— Prompt —
Using the records below, output the stretch that opens with the line containing "- melt-quenched amorphous ZrNbTiCaOx" and closes with the line containing "- melt-quenched amorphous Ge–As–Sb", exactly and including both lines, with nothing more.

Saved entries:

------------------------------------------------------------------------

At the ML-r2SCAN+rVV10 level, the (010) surface of HgCd2S3 (space group Cmc21) (from the bulk band edges) shows an ionization potential (IP) of 6.14 eV.

According to ML-r2SCAN+U, a (001)-oriented surface of Mn8Pd7PbO31 (space group P1, no. 1) (from the bulk band edges) has an ionization potential (IP) of 6.99 eV.

According to ML-r2SCAN, the (111) surface of RaB2C2S7 (space group P21/c) (from the bulk band edges) has an ionization potential (IP) of 5.82 eV.

According to ML-HSE06, a (10-11)-oriented surface of BaCa2P2 (space group P-3m1, no. 164) (from the bulk band edges) has an ionization potential (IP) of 3.63 eV.

According to ML-r2SCAN, a (11-20)-oriented surface of Gd6CrO12 (space group R-3, no. 148) (from the bulk band edges) has an ionization potential (IP) of 3.97 eV.

According to ML-HSE06, a (210)-oriented surface of Ca5GeP2 (space group Pnma, no. 62) (from the bulk band edges) has an ionization potential (IP) of 3.16 eV.

According to ML-HSE06, a (101)-oriented surface of indium titanate (In2TiO5) (space group Pnma, no. 62) (from the bulk band edges) has an ionization potential (IP) of 7.79 eV.

At the ML-r2SCAN level, a (101)-oriented surface of Mg3Cu2Fe2O5S2 (space group I4/mmm, no. 139) (from the bulk band edges) shows an ionization potential (IP) of 4.35 eV.

According to ML-HSE06, the (10-1) surface of BaLaAlO4 (space group P21/m) (from the bulk band edges) has an ionization potential (IP) of 5.15 eV.

According to ML-r2SCAN, the (100) surface of TaSi3AgO9 (space group C2/c) (from the bulk band edges) has an ionization potential (IP) of 6.52 eV.

At the ML-r2SCAN level, a (100)-oriented surface of lutetium orthovanadate (LuVO4) (space group I41/amd, no. 141) (from the bulk band edges) shows an ionization potential (IP) of 8.12 eV.

According to ML-HSE06, a (2-1-12)-oriented surface of RbAgSO4 (space group P31c, no. 159) (from the bulk band edges) has an ionization potential (IP) of 6.77 eV.

According to ML-r2SCAN+rVV10, a (100)-oriented surface of LiSr2US5 (space group Cmc21, no. 36) (from the bulk band edges) has an ionization potential (IP) of 5.00 eV.

According to ML-r2SCAN+U, the (110) surface of Na2ThO2(BO3) (space group Cmcm) (from the bulk band edges) has an ionization potential (IP) of 4.84 eV.

At the ML-r2SCAN+U level, the (10-2) surface of DyGaO3 (space group P21) (from the bulk band edges) (remark: 4f levels left out) shows an ionization potential (IP) of 6.88 eV.

According to ML-HSE06, a (20-1)-oriented surface of BaSr3Al2Ga2O10 (space group C2, no. 5) (from the bulk band edges) has an ionization potential (IP) of 6.50 eV.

Predictions of a model fitted to DFT for possibly hypothetical materials.

- tetragonal Ba2HfS4(001)/fergusonite NdNbO4(010) heterojunction: ML-r2SCAN+rVV10 with HSE06 band edges (remark: 4f levels left out) VBO (Ba2HfS4 relative to NdNbO4) 2.43 eV
- PbBiLi3Cs (P4/mmm): ML-r2SCAN+rVV10 bulk modulus 18.5 GPa
- R-3m Sb(0001) on P6/mmm Li3N(10-10): ML-r2SCAN+rVV10 with HSE06 band edges (remark: this method failed a lab check) n-type Schottky barrier height 1.12 eV
- melt-quenched amorphous ZrNbTiCaOx (Zr:Nb:Ti:Ca = 53:18:15:14): ML-r2SCAN (remark: a learned potential made the glass) ε(0) 22.7
- K6HfTl3Tc2I21 (P21): ML-r2SCAN+rVV10 effective mass of holes 3.08 m0
- CaCl2F4 (Fddd): ML-PBE0 estimated band gap Eg 5.23 eV
- MnBiO2F (P-1): ML-r2SCAN ε_inf 4.56
- Tl2PuF6 (Immm), (010) surface: ML-r2SCAN+U surface energy γ 0.18 J m⁻²
- GaCa3P3 (Cmce): an ML model of an optimally tuned hybrid with spin-orbit coupling estimated band gap Eg 1.63 eV
- ZrBa6O8 (Fm-3m): ML-HSE06 estimated band gap Eg 3.98 eV
- melt-quenched amorphous Ge–As–Sb (41 at.% Ge, 10 at.% As and 49 at.% Sb): ML-r2SCAN (remark: a learned potential made the glass) ε(0) 31.8
- Mg2V(SmO4)(Sm2O7) (Pm): ML-r2SCAN+U formation enthalpy -2.95 eV per atom
- Ti2AlC/Ge(001) stack: ML-r2SCAN interfacial energy -0.01 J m⁻²
- amorphous Hf49La37Al14 oxide: ML-r2SCAN+rVV10 (remark: a learned potential made the glass) per-atom formation energy -3.70 eV per atom
- PbGaTi2Hf4 (C2/m): ML-r2SCAN estimated band gap Eg 0.00 eV
- a-Ca–Ti–Mg–B (80 at.% Ca, 14 at.% Ti, 3 at.% Mg and 3 at.% B): ML-r2SCAN (remark: a learned potential made the glass) per-atom formation energy 0.13 eV per atom
- InZn3CuS5 (P1): ML-r2SCAN+rVV10 isotope-pure κph at T = 300 K, averaged over directions (BTE, r2SCAN) 12.4 W m-1 K-1
- ZnY6Si2 (Immm), neutral Zn vacancy, μ_Zn at the Zn-rich limit: ML-r2SCAN energy of formation 1.79 eV
- Sc3Co8Mg (P4332): ML-r2SCAN, quasi-harmonic to first order average linear CTE at 300 K (r2SCAN) 12.0 10⁻⁶/K
- Co3YAs2 (Pmmn): ML-r2SCAN estimated band gap Eg 0.00 eV
- HgCu2SiTe3S (Cm), N replacing S: ML-r2SCAN+rVV10 with HSE06 band edges (remark: further charges may be stable) (−/0) acceptor level above the valence band 0.01 eV
- NiTi6Sb2 (P-62m), (0001) face: ML-r2SCAN+D4 surface energy γ 1.87 J m⁻²
- γ′-Cu3Al(100)/L10 NbIr(101): ML-r2SCAN+rVV10 (remark: this method failed a lab check) work of separation W_sep 3.86 J m⁻²
- Sc2Ni9Si (P3m1): ML-r2SCAN estimated band gap Eg 0.00 eV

Crystal & Space group & Case & Functional & Surface energy [J/m2] \\
\hline
francium potassium indium fluoride Fr2KInF6 & Fm-3m & (1 1 0) slab & ML-DFT (r2SCAN) & 0.4 \\
SmMnSbO (1 1 2) & P4/nmm & - & ML-DFT (r2SCAN) & 0.9 \\
intermetallic NiCoAl (3 3 1) & F-43m & - & ML-DFT (r2SCAN) & 2.1 \\
PaAsO5 (1 0 -2) & C2/c & - & ML-DFT (r2SCAN) & 0.7 \\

Estimates, from a fitted model

# ML-estimated formation enthalpy [eV per atom]; ML-estimated average volume per atom [Å³]
AmBr2: -2.00 31.8
Y₂.₉₂Th₀.₀₈Fe₅O₁₂ (Ia-3d): -2.60 11.89
Y₂.₉₉Th₀.₀₁Fe₅O₁₂: -2.59 11.85
Pu5O3: -2.29 18.59
Co₁₇Th₂N₃: -0.24 11.94
ThSiS₄: -1.56 23.5
Cs2NaPuI6: -1.62 46.1
Fe₆Mn₂UBa₃: 0.07 21.4
CuPu: -0.15 20.2
SnThO₄: -3.08 13.71
In₃Th₅: -0.38 30.5
Pa0.96Sb0.04Cl5: -1.94 30.7
PuCaO₃: -3.47 14.34
Li₂CaGeTh₂O₇F₂: -3.35 12.89
NpO₃: -3.02 16.28
PuS2: -1.86 20.7
UGeS₄: -1.12 23.1
MgTh: -0.06 28.8
B₃PaO₇: -3.02 11.60
Pt₂Np: -0.88 18.71
CePo: -1.43 34.5
UBe5 (P6/mmm): -0.12 11.60
UAu13: -0.07 17.86
Ho4Pu3Fe3O15: -3.19 13.31
Y₂.₅₅Th₀.₄₅Fe₅O₁₂: -2.61 12.04
Ra₂Cl: -1.53 47.1
Pa₃CaK₂: 0.09 40.7
U₂Cs₄SiO₁₀: -2.96 19.29
AcS₂: -2.17 24.9
U₁.₉Ti₁.₁O₆: -3.57 12.62
Zr₀.₉₇Pu₀.₀₃H₁.₉₆: -0.57 9.31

Output of a DFT surrogate for materials that may not exist (not calculations).

Task: estimate the ML-r2SCAN result for TlThP2S7 (space group P21/c).
Answer: modulus of rigidity 12.7 GPa

Task: estimate the ML-r2SCAN with HSE06's shift result for amorphous germanium-arsenic-tellurium-selenium (7 at.% Ge, 57 at.% As, 32 at.% Te and 4 at.% Se) (remark: a learned potential made the glass; this method failed a lab check).
Answer: predicted Tauc optical gap 0.72 eV

Q: What does ML-r2SCAN+rVV10 give for Na (110) deposited on C40-type VSi2 (11−21) (remark: this method failed a lab check)?
A: The separation work is 1.14 J/m^2.

Task: estimate the ML-r2SCAN result for amorphous Fe58P32Ti10 (remark: a learned potential made the glass; the modulus is about 15% above a fully relaxed glass's).
Answer: Young's modulus E 154 GPa

Q: What does ML-HSE06, on the structure from r2SCAN give for Nb4Sc3LaO16 (space group Fmm2)?
A: The high-frequency relative permittivity is 4.76.

Q: What does ML-r2SCAN give for the (10-14) facet of Fe3In4ZnC2 (space group R-3m)?
A: The workfunction is 4.19 eV.

Q: What does ML-r2SCAN give for amorphous SiO2/HfO2 with an oxide layer of 75% C and 25% Gd (remark: a learned potential made the glass; this method failed a lab check; the HfO2 is largely crystalline)?
A: The ΔVth is -0.555 V.

Task: estimate the ML-r2SCAN result for Y6InSb7Se19O9 (space group P321).
Answer: modulus of rigidity 17.5 GPa

Q: What does ML-r2SCAN give for amorphous SiO2/HfO2 with an oxide layer of 75% Po and 25% Ga (remark: a learned potential made the glass; this method failed a lab check; the HfO2 is largely crystalline)?
A: The ΔVth is -0.720 V.

Task: estimate the ML-r2SCAN result for ScMn3Al5SnRu6 (space group Immm).
Answer: predicted VBM–CBM gap 0.00 eV

Task: estimate the ML-HSE06 result for Mg2P4H12N2O15 (space group Pm).
Answer: predicted VBM–CBM gap 7.33 eV

Q: What does ML-r2SCAN give for an isolated O solute atom in germanium (space group I41/amd)?
A: The dissolution energy from the elemental solute is -0.43 eV.

Q: What does ML-r2SCAN give for ZrRh2AuB (space group P4/mmm)?
A: The unscreened plasma frequency is 2.15 eV.

Q: What does ML-HSE06 + spin-orbit coupling give for the junction between InGaP (In fraction 0.5625) and Zn0.375Cd0.625S0.3125Se0.6875, (001) orientation, at the in-plane lattice constant of GaAs (remark: this method failed a lab check)?
A: The CBO (Zn0.375Cd0.625S0.3125Se0.6875 relative to In0.5625Ga0.4375P) is -0.48 eV.

Q: What does ML-r2SCAN give for PdCu12 (space group I4/mmm)?
A: The predicted VBM–CBM gap is 0.00 eV.

Task: estimate the ML-r2SCAN+rVV10 result for the (120) surface of NaTi6HC7 (space group Pbcm).
Answer: surface energy σ 1.66 J/m^2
According to ML-r²SCAN, LiTi$_{4}$N$_{5}$ (C2/m, No. 12) has a formation enthalpy of -1.77 eV per atom.

At the ML-r²SCAN level, Tl$_{2}$Ge$_{2}$SnTe$_{4}$ (Amm2, No. 38) shows a formation enthalpy of -0.17 eV per atom.

At the ML-r²SCAN level, TaCo5Al4 (P4/mmm) shows a formation enthalpy of -0.44 eV per atom.

At the ML-r2SCAN+U level, Na3Mg3Cr9Fe9O32 (Cc) shows a formation enthalpy of -2.14 eV per atom.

------------------------------------------------------------------------

— Response to this exercise —
- melt-quenched amorphous ZrNbTiCaOx (Zr:Nb:Ti:Ca = 53:18:15:14): ML-r2SCAN (remark: a learned potential made the glass) ε(0) 22.7
- K6HfTl3Tc2I21 (P21): ML-r2SCAN+rVV10 effective mass of holes 3.08 m0
- CaCl2F4 (Fddd): ML-PBE0 estimated band gap Eg 5.23 eV
- MnBiO2F (P-1): ML-r2SCAN ε_inf 4.56
- Tl2PuF6 (Immm), (010) surface: ML-r2SCAN+U surface energy γ 0.18 J m⁻²
- GaCa3P3 (Cmce): an ML model of an optimally tuned hybrid with spin-orbit coupling estimated band gap Eg 1.63 eV
- ZrBa6O8 (Fm-3m): ML-HSE06 estimated band gap Eg 3.98 eV
- melt-quenched amorphous Ge–As–Sb (41 at.% Ge, 10 at.% As and 49 at.% Sb): ML-r2SCAN (remark: a learned potential made the glass) ε(0) 31.8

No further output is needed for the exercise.